EXERCISE BRIEF:
Make an exact copy of all the records.

RECORDS FOR THIS EXERCISE:
== Segment start ==
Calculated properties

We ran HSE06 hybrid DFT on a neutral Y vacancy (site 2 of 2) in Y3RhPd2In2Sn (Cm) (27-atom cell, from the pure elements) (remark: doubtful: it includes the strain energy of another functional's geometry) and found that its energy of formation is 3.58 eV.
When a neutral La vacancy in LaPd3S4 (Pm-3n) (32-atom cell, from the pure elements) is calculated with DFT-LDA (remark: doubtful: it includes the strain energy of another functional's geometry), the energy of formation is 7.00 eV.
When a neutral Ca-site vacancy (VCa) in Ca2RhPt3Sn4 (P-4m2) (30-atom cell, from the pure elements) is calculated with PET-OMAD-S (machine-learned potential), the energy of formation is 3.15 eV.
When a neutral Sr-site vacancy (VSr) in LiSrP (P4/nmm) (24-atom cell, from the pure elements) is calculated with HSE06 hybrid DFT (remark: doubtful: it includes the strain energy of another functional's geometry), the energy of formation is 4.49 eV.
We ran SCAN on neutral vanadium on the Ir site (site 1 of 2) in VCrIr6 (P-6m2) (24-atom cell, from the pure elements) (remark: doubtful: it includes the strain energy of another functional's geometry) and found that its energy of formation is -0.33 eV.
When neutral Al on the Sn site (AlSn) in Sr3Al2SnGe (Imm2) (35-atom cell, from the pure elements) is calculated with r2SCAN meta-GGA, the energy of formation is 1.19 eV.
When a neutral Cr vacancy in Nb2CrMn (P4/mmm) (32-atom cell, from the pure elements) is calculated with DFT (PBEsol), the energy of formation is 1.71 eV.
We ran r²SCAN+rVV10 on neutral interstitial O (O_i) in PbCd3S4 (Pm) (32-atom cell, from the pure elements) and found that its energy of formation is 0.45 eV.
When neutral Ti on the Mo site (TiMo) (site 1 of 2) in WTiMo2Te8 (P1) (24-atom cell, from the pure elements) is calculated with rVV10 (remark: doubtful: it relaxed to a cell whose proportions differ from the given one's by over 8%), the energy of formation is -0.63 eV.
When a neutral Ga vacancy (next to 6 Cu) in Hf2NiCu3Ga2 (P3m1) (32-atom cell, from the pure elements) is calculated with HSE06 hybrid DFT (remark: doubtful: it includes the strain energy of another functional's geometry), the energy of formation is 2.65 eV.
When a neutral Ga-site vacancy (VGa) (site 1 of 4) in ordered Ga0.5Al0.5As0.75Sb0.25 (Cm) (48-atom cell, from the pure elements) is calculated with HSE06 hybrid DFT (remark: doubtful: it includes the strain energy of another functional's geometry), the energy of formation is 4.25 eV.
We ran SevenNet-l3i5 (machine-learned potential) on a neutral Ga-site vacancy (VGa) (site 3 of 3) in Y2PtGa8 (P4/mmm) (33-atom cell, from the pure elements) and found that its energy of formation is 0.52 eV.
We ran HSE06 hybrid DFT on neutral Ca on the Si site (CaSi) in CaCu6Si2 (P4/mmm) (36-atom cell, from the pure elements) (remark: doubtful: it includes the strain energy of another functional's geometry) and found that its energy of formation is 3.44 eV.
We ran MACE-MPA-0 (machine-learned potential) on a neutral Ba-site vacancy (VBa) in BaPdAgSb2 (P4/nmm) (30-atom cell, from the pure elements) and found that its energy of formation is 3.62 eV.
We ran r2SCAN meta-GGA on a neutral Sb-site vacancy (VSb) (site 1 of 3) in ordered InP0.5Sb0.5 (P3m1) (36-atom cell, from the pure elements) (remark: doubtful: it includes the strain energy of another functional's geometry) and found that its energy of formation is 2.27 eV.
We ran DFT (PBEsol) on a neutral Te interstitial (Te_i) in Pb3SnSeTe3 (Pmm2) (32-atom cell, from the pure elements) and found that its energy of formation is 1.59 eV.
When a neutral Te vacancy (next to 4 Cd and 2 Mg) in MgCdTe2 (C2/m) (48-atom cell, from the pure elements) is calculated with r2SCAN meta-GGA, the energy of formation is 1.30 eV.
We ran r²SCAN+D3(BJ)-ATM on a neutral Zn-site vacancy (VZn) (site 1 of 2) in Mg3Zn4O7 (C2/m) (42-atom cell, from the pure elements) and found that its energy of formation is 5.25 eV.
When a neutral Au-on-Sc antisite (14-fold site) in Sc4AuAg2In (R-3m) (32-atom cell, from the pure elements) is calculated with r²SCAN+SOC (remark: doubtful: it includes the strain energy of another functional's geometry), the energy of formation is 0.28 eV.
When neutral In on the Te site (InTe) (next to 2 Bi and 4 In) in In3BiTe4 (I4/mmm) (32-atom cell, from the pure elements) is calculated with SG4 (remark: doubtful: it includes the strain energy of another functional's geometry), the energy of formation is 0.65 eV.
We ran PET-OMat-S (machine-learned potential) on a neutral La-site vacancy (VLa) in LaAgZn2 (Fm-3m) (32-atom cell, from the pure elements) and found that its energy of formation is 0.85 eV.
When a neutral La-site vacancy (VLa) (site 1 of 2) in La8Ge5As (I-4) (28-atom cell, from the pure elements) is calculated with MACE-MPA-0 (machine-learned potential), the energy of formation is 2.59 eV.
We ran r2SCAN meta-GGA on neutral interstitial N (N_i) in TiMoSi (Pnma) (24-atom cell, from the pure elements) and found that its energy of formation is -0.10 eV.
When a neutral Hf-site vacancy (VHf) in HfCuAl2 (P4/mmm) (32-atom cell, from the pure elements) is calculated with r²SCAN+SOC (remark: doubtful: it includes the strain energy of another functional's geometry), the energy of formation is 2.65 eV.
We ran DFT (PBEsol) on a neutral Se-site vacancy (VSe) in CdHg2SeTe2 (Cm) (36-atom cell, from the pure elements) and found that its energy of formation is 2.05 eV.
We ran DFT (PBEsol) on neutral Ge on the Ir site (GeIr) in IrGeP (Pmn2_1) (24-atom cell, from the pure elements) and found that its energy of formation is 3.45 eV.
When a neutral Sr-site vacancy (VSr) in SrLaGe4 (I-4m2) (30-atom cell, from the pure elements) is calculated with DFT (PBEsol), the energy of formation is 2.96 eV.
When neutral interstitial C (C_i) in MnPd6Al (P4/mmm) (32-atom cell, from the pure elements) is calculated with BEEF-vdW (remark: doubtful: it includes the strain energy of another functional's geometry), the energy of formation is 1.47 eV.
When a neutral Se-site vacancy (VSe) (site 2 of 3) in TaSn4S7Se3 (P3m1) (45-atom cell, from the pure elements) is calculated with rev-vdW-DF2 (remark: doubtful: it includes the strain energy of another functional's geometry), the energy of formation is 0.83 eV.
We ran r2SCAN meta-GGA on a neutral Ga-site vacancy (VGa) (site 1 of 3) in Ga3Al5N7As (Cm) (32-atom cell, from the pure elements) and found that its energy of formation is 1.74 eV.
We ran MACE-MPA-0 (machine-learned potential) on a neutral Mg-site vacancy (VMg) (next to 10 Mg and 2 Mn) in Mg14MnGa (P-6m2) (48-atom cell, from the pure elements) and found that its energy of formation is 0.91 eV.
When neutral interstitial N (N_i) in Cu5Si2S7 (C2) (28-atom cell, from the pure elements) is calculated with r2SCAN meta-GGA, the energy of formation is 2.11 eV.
== Segment end ==
YOUR RESPONSE:
Calculated properties

We ran HSE06 hybrid DFT on a neutral Y vacancy (site 2 of 2) in Y3RhPd2In2Sn (Cm) (27-atom cell, from the pure elements) (remark: doubtful: it includes the strain energy of another functional's geometry) and found that its energy of formation is 3.58 eV.
When a neutral La vacancy in LaPd3S4 (Pm-3n) (32-atom cell, from the pure elements) is calculated with DFT-LDA (remark: doubtful: it includes the strain energy of another functional's geometry), the energy of formation is 7.00 eV.
When a neutral Ca-site vacancy (VCa) in Ca2RhPt3Sn4 (P-4m2) (30-atom cell, from the pure elements) is calculated with PET-OMAD-S (machine-learned potential), the energy of formation is 3.15 eV.
When a neutral Sr-site vacancy (VSr) in LiSrP (P4/nmm) (24-atom cell, from the pure elements) is calculated with HSE06 hybrid DFT (remark: doubtful: it includes the strain energy of another functional's geometry), the energy of formation is 4.49 eV.
We ran SCAN on neutral vanadium on the Ir site (site 1 of 2) in VCrIr6 (P-6m2) (24-atom cell, from the pure elements) (remark: doubtful: it includes the strain energy of another functional's geometry) and found that its energy of formation is -0.33 eV.
When neutral Al on the Sn site (AlSn) in Sr3Al2SnGe (Imm2) (35-atom cell, from the pure elements) is calculated with r2SCAN meta-GGA, the energy of formation is 1.19 eV.
When a neutral Cr vacancy in Nb2CrMn (P4/mmm) (32-atom cell, from the pure elements) is calculated with DFT (PBEsol), the energy of formation is 1.71 eV.
We ran r²SCAN+rVV10 on neutral interstitial O (O_i) in PbCd3S4 (Pm) (32-atom cell, from the pure elements) and found that its energy of formation is 0.45 eV.
When neutral Ti on the Mo site (TiMo) (site 1 of 2) in WTiMo2Te8 (P1) (24-atom cell, from the pure elements) is calculated with rVV10 (remark: doubtful: it relaxed to a cell whose proportions differ from the given one's by over 8%), the energy of formation is -0.63 eV.
When a neutral Ga vacancy (next to 6 Cu) in Hf2NiCu3Ga2 (P3m1) (32-atom cell, from the pure elements) is calculated with HSE06 hybrid DFT (remark: doubtful: it includes the strain energy of another functional's geometry), the energy of formation is 2.65 eV.
When a neutral Ga-site vacancy (VGa) (site 1 of 4) in ordered Ga0.5Al0.5As0.75Sb0.25 (Cm) (48-atom cell, from the pure elements) is calculated with HSE06 hybrid DFT (remark: doubtful: it includes the strain energy of another functional's geometry), the energy of formation is 4.25 eV.
We ran SevenNet-l3i5 (machine-learned potential) on a neutral Ga-site vacancy (VGa) (site 3 of 3) in Y2PtGa8 (P4/mmm) (33-atom cell, from the pure elements) and found that its energy of formation is 0.52 eV.
We ran HSE06 hybrid DFT on neutral Ca on the Si site (CaSi) in CaCu6Si2 (P4/mmm) (36-atom cell, from the pure elements) (remark: doubtful: it includes the strain energy of another functional's geometry) and found that its energy of formation is 3.44 eV.
We ran MACE-MPA-0 (machine-learned potential) on a neutral Ba-site vacancy (VBa) in BaPdAgSb2 (P4/nmm) (30-atom cell, from the pure elements) and found that its energy of formation is 3.62 eV.
We ran r2SCAN meta-GGA on a neutral Sb-site vacancy (VSb) (site 1 of 3) in ordered InP0.5Sb0.5 (P3m1) (36-atom cell, from the pure elements) (remark: doubtful: it includes the strain energy of another functional's geometry) and found that its energy of formation is 2.27 eV.
We ran DFT (PBEsol) on a neutral Te interstitial (Te_i) in Pb3SnSeTe3 (Pmm2) (32-atom cell, from the pure elements) and found that its energy of formation is 1.59 eV.
When a neutral Te vacancy (next to 4 Cd and 2 Mg) in MgCdTe2 (C2/m) (48-atom cell, from the pure elements) is calculated with r2SCAN meta-GGA, the energy of formation is 1.30 eV.
We ran r²SCAN+D3(BJ)-ATM on a neutral Zn-site vacancy (VZn) (site 1 of 2) in Mg3Zn4O7 (C2/m) (42-atom cell, from the pure elements) and found that its energy of formation is 5.25 eV.
When a neutral Au-on-Sc antisite (14-fold site) in Sc4AuAg2In (R-3m) (32-atom cell, from the pure elements) is calculated with r²SCAN+SOC (remark: doubtful: it includes the strain energy of another functional's geometry), the energy of formation is 0.28 eV.
When neutral In on the Te site (InTe) (next to 2 Bi and 4 In) in In3BiTe4 (I4/mmm) (32-atom cell, from the pure elements) is calculated with SG4 (remark: doubtful: it includes the strain energy of another functional's geometry), the energy of formation is 0.65 eV.
We ran PET-OMat-S (machine-learned potential) on a neutral La-site vacancy (VLa) in LaAgZn2 (Fm-3m) (32-atom cell, from the pure elements) and found that its energy of formation is 0.85 eV.
When a neutral La-site vacancy (VLa) (site 1 of 2) in La8Ge5As (I-4) (28-atom cell, from the pure elements) is calculated with MACE-MPA-0 (machine-learned potential), the energy of formation is 2.59 eV.
We ran r2SCAN meta-GGA on neutral interstitial N (N_i) in TiMoSi (Pnma) (24-atom cell, from the pure elements) and found that its energy of formation is -0.10 eV.
When a neutral Hf-site vacancy (VHf) in HfCuAl2 (P4/mmm) (32-atom cell, from the pure elements) is calculated with r²SCAN+SOC (remark: doubtful: it includes the strain energy of another functional's geometry), the energy of formation is 2.65 eV.
We ran DFT (PBEsol) on a neutral Se-site vacancy (VSe) in CdHg2SeTe2 (Cm) (36-atom cell, from the pure elements) and found that its energy of formation is 2.05 eV.
We ran DFT (PBEsol) on neutral Ge on the Ir site (GeIr) in IrGeP (Pmn2_1) (24-atom cell, from the pure elements) and found that its energy of formation is 3.45 eV.
When a neutral Sr-site vacancy (VSr) in SrLaGe4 (I-4m2) (30-atom cell, from the pure elements) is calculated with DFT (PBEsol), the energy of formation is 2.96 eV.
When neutral interstitial C (C_i) in MnPd6Al (P4/mmm) (32-atom cell, from the pure elements) is calculated with BEEF-vdW (remark: doubtful: it includes the strain energy of another functional's geometry), the energy of formation is 1.47 eV.
When a neutral Se-site vacancy (VSe) (site 2 of 3) in TaSn4S7Se3 (P3m1) (45-atom cell, from the pure elements) is calculated with rev-vdW-DF2 (remark: doubtful: it includes the strain energy of another functional's geometry), the energy of formation is 0.83 eV.
We ran r2SCAN meta-GGA on a neutral Ga-site vacancy (VGa) (site 1 of 3) in Ga3Al5N7As (Cm) (32-atom cell, from the pure elements) and found that its energy of formation is 1.74 eV.
We ran MACE-MPA-0 (machine-learned potential) on a neutral Mg-site vacancy (VMg) (next to 10 Mg and 2 Mn) in Mg14MnGa (P-6m2) (48-atom cell, from the pure elements) and found that its energy of formation is 0.91 eV.
When neutral interstitial N (N_i) in Cu5Si2S7 (C2) (28-atom cell, from the pure elements) is calculated with r2SCAN meta-GGA, the energy of formation is 2.11 eV.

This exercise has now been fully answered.